TASK BRIEF: The line holding "polarisation 15.0 meV per atom" and every line after it through the end of the entries below: retype these exactly and nothing more.

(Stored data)
+++++
Calculated properties

* GaO(OH) (#160): r2SCAN meta-GGA depth of the polar well 15.0 meV per atom, barrier to reversing the polarisation 15.0 meV per atom
* PbBi2Se4 (R-3m): r2SCAN+rVV10 depth of the polar well 0.0 meV per atom, barrier to reversing the polarisation 0.0 meV per atom
* Sr3Sn2GeTe6 (#6): rev-vdW-DF2 depth of the polar well 13.5 meV per atom, barrier to reversing the polarisation 13.5 meV per atom
* ScO(OH) (#160): r2SCAN+rVV10 depth of the polar well 27.7 meV per atom, barrier to reversing the polarisation 27.7 meV per atom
+++++
TASK SOLUTION:
* GaO(OH) (#160): r2SCAN meta-GGA depth of the polar well 15.0 meV per atom, barrier to reversing the polarisation 15.0 meV per atom
* PbBi2Se4 (R-3m): r2SCAN+rVV10 depth of the polar well 0.0 meV per atom, barrier to reversing the polarisation 0.0 meV per atom
* Sr3Sn2GeTe6 (#6): rev-vdW-DF2 depth of the polar well 13.5 meV per atom, barrier to reversing the polarisation 13.5 meV per atom
* ScO(OH) (#160): r2SCAN+rVV10 depth of the polar well 27.7 meV per atom, barrier to reversing the polarisation 27.7 meV per atom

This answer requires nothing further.